== EXERCISE GOAL ==
Give again the lines of the data from its first line through the line with "rhombohedral ordered Mg0.5Zn0.5Se". Change nothing.

• • • •

Computed values

| Compound | Method | Shear elastic modulus [GPa] | Young's modulus E [GPa] |
|---|---|---|---|
| gamma-indium(II) selenide | r²SCAN+rVV10 | 16 | 40 |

Computed values

[transition-state theory on r2SCAN+rVV10 (no better than guessing on published processes)] clean Cu(111) vs. amorphous HfO2 with 6.7 OH/nm², initial uptake of MoO2Cl2 after the inhibitor pyridine (100 Pa; a full layer wherever it stays), under 10 Pa of precursor (remark: this method missed its lab check on sticking probabilities; first steps on ideal surfaces, not a film's selectivity; one patch of a glass that a learned potential made; the limits are for a further step that takes 1 s or no time; this approach missed its lab check on selectivity): log10 uptake-rate ratio, Cu(111) over HfO2, at 250 °C (lower bound) = -11.1, log10 uptake-rate ratio, Cu(111) over HfO2, at 400 °C (lower bound) = -3.3, log10 uptake-rate ratio, Cu(111) over HfO2, at 550 °C (lower bound) = -5.7, upper bound on log10 of the uptake-rate ratio, Cu(111) to HfO2, at 250 °C = -8.2, upper bound on log10 of the uptake-rate ratio, Cu(111) to HfO2, at 400 °C = 0.0, upper bound on log10 of the uptake-rate ratio, Cu(111) to HfO2, at 550 °C = 0.0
formula  symmetry  system  expt.  theory  remark  result
rhombohedral Tl4CdP4S  R3m  1 GPa  -  HISS  -  calculated lowest direct bandgap 0.304 eV
SrAl2Te4  I422  -0.75% biaxial strain in the (001) plane  -  WC  -  calculated lowest direct bandgap 1.521 eV
monoclinic ordered Cs1.5K0.5AuAs0.5P0.5  Pm  (001) plane strained biaxially by +1%  -  hybrid DFT (HSE06)  -  calculated lowest direct bandgap 1.508 eV
tetragonal ordered GaP0.25As0.5Sb0.25  P-42m  -  -  PBEsol+D3(BJ)  doubtful: the gap is so narrow that the bands may be crossed or inverted  calculated lowest direct bandgap 0.143 eV
rhombohedral ordered Mg0.5Zn0.5Se  R3m  -  -  SOGGA11-X  -  calculated lowest direct bandgap 4.572 eV
tetragonal AlMg2AgSe4  I-42m  -  -  hybrid DFT (HSE06)  -  calculated lowest direct bandgap 2.913 eV
ZnGa2SiN4  I-42m  -  -  GW (G0W0 from r²SCAN)  -  calculated lowest direct bandgap 4.194 eV
rhombohedral zinc telluride  R-3m  -  ZnTe (zinc blende, F-43m): band gap 2.25 eV  HSE06+D3(BJ)  -  calculated lowest direct bandgap 1.702 eV
In3Ga2P3As2  Imm2  +1% biaxial strain in the (001) plane  -  HISS  -  calculated lowest direct bandgap 1.591 eV; total energy per atom referenced to zero strain 1.763 meV atom⁻¹; avg. in-plane stress (+ = tension) 1.156 GPa
MgCdZnWO6  R3  -  -  EV93  -  calculated lowest direct bandgap 3.159 eV
vacancy-ordered double perovskite Cs2PbCl6  Fm-3m  on the lattice of Cs2GeCl6  -  CAM-B3LYP  -  calculated lowest direct bandgap 5.535 eV
In4Al2AsPSb4  C2  at 3 GPa  -  hybrid DFT (HSE06)  -  calculated lowest direct bandgap 0.895 eV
- monoclinic BaRh2Si2 (No. 14): r²SCAN resistivity–mean free path product along the worst axis 72.8 ×10⁻¹⁶ Ω m²
- Mn3Pd5 (P4/mmm): r²SCAN manganese 3d density of states at the Fermi energy per eV per manganese atom 0.12, palladium 4d density of states at the Fermi energy per eV per palladium atom 0.15
- Cu2FeAsO6 (P1): r²SCAN+U electron effective mass along a direction 20° from [1−11] 7.9 m_0, electron effective mass along a direction 15° from [11−1] 20 m_0, electron effective mass along a direction 4° from [1−1−1] 34 m_0
- tetragonal LaCu2Ga2 (No. 139): r²SCAN mean Bader atomic volume of lanthanum 21.9 Å3, mean Bader atomic volume of copper 17.2 Å3, mean Bader atomic volume of gallium 17.8 Å3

DFT results

[LDA] tetragonal Sr2TiRuO6 in P4/mmm, No. 123, [100], [001] shear strain component = +1.5%: electronic DOS in a window of about ±0.2 eV centered on the Fermi energy = 0.389 states/eV per atom, largest atomic spin magnetic moment = 0.001 μ_B
[PBE] L12 AuCu3: electronic DOS in a window of about ±0.2 eV centered on the Fermi energy = 0.296 states/eV per atom, Voigt–Reuss–Hill shear modulus = 46.09 GPa, Young's modulus E in the Hill approximation = 124.7 GPa, elastic stiffness constant C11 = 177.5 GPa, elastic stiffness constant C12 = 122.5 GPa, elastic stiffness constant C44 = 65.08 GPa; vs measured: C11 = 190.7 GPa (fcc, single crystal, ordered), C12 = 138.3 GPa (single crystal), C44 = 66.3 GPa (fcc, single crystal, ordered); AuCu3 (fcc, Fm-3m): Young's modulus = 114.74 GPa (polycrystal)
[r2SCAN] NiAl3 in R-3m: electronic DOS in a window of about ±0.2 eV centered on the Fermi energy = 0.262 states/eV per atom, Fermi-surface average of vF = 7.534 10⁵ m/s
[PBE] tetragonal LaTiO2S in P4/mmm, No. 123, 4 GPa: electronic DOS in a window of about ±0.2 eV centered on the Fermi energy = 0.380 states/eV per atom
[PBEsol] B2NSb in R3m: electronic DOS in a window of about ±0.2 eV centered on the Fermi energy = 0.202 states/eV per atom, Fermi-surface average of vF = 4.734 10⁵ m/s
[r2SCAN] hexagonal dicalcium stannide (Ca2Sn) in P63/mmc, No. 194: electronic DOS in a window of about ±0.2 eV centered on the Fermi energy = 0.095 states/eV per atom
[LDA] WC-type molybdenum phosphide, ε_biax = -2.25% in the (0001) plane, all other strains zero: electronic DOS in a window of about ±0.2 eV centered on the Fermi energy = 0.336 states/eV per atom, Fermi-surface average of vF = 7.001 10⁵ m/s, strain energy = 24.37 meV/atom, mean in-plane stress σ∥ (positive = tensile) = -12.93 GPa
[r2SCAN] hexagonal FeCo2 in P-6m2, No. 187: electronic DOS in a window of about ±0.2 eV centered on the Fermi energy = 1.009 states/eV per atom, DOS spin polarization near EF = -75.24 %, largest atomic spin magnetic moment = 2.622 μ_B
[r²SCAN+rVV10] trigonal Hf2TiC2N in P3m1, No. 156, same cell size and shape as Hf2ZrC2N: electronic DOS in a window of about ±0.2 eV centered on the Fermi energy = 0.213 states/eV per atom
[PBE] rhombohedral AgAl in R-3m, No. 166, uniaxial ε_[0001] = +2.4%, ε⊥ = 0: electronic DOS in a window of about ±0.2 eV centered on the Fermi energy = 0.338 states/eV per atom, Fermi-surface average of vF = 10.25 10⁵ m/s, strain energy = 5.203 meV/atom, uniaxial stress (tension positive) = 3.849 GPa
[PBE] hexagonal AgBaBi in P-6m2, No. 187 (remark: doubtful): electronic DOS in a window of about ±0.2 eV centered on the Fermi energy = 0.102 states/eV per atom
[PBE] InGaSTe2, sheet: electronic DOS in a window of about ±0.2 eV centered on the Fermi energy = 0.356 states/eV per atom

• • • •

== REPLY ==
Computed values

| Compound | Method | Shear elastic modulus [GPa] | Young's modulus E [GPa] |
|---|---|---|---|
| gamma-indium(II) selenide | r²SCAN+rVV10 | 16 | 40 |

Computed values

[transition-state theory on r2SCAN+rVV10 (no better than guessing on published processes)] clean Cu(111) vs. amorphous HfO2 with 6.7 OH/nm², initial uptake of MoO2Cl2 after the inhibitor pyridine (100 Pa; a full layer wherever it stays), under 10 Pa of precursor (remark: this method missed its lab check on sticking probabilities; first steps on ideal surfaces, not a film's selectivity; one patch of a glass that a learned potential made; the limits are for a further step that takes 1 s or no time; this approach missed its lab check on selectivity): log10 uptake-rate ratio, Cu(111) over HfO2, at 250 °C (lower bound) = -11.1, log10 uptake-rate ratio, Cu(111) over HfO2, at 400 °C (lower bound) = -3.3, log10 uptake-rate ratio, Cu(111) over HfO2, at 550 °C (lower bound) = -5.7, upper bound on log10 of the uptake-rate ratio, Cu(111) to HfO2, at 250 °C = -8.2, upper bound on log10 of the uptake-rate ratio, Cu(111) to HfO2, at 400 °C = 0.0, upper bound on log10 of the uptake-rate ratio, Cu(111) to HfO2, at 550 °C = 0.0
formula  symmetry  system  expt.  theory  remark  result
rhombohedral Tl4CdP4S  R3m  1 GPa  -  HISS  -  calculated lowest direct bandgap 0.304 eV
SrAl2Te4  I422  -0.75% biaxial strain in the (001) plane  -  WC  -  calculated lowest direct bandgap 1.521 eV
monoclinic ordered Cs1.5K0.5AuAs0.5P0.5  Pm  (001) plane strained biaxially by +1%  -  hybrid DFT (HSE06)  -  calculated lowest direct bandgap 1.508 eV
tetragonal ordered GaP0.25As0.5Sb0.25  P-42m  -  -  PBEsol+D3(BJ)  doubtful: the gap is so narrow that the bands may be crossed or inverted  calculated lowest direct bandgap 0.143 eV
rhombohedral ordered Mg0.5Zn0.5Se  R3m  -  -  SOGGA11-X  -  calculated lowest direct bandgap 4.572 eV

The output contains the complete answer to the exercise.